▶ _Exercise requirements_
Please reproduce exactly the line that contains "4. ordered GaTe0.25Se0.5S0.25, ultrathin" and every line after it through the end of the records below, adding nothing else.

▶ _Record excerpts_
◇ ◇ ◇

Calculated properties

1. MoS2, ultrathin sheet: BLYP ionization energy 5.62 eV
2. ordered GeS0.5Se0.5, ultrathin sheet, biaxial in-plane strain ε = +2%: PBE (remark: doubtful) ionization energy 4.66 eV
3. GeSb2Te4, ultrathin sheet, lattice parameters set to SnSb2Te4 values: HSE03 ionization energy 5.14 eV
4. ordered GaTe0.25Se0.5S0.25, ultrathin sheet: HSE06 (remark: doubtful) ionization energy 6.01 eV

Calculated properties

ωB97X-D3(BJ) gives gaseous BMe3(NH3)⁺ (doublet, cation of: amminetrimethylboron) a maximum C–B–N valence angle of 112 deg.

◇ ◇ ◇

▶ _Answer area_
4. ordered GaTe0.25Se0.5S0.25, ultrathin sheet: HSE06 (remark: doubtful) ionization energy 6.01 eV

Calculated properties

ωB97X-D3(BJ) gives gaseous BMe3(NH3)⁺ (doublet, cation of: amminetrimethylboron) a maximum C–B–N valence angle of 112 deg.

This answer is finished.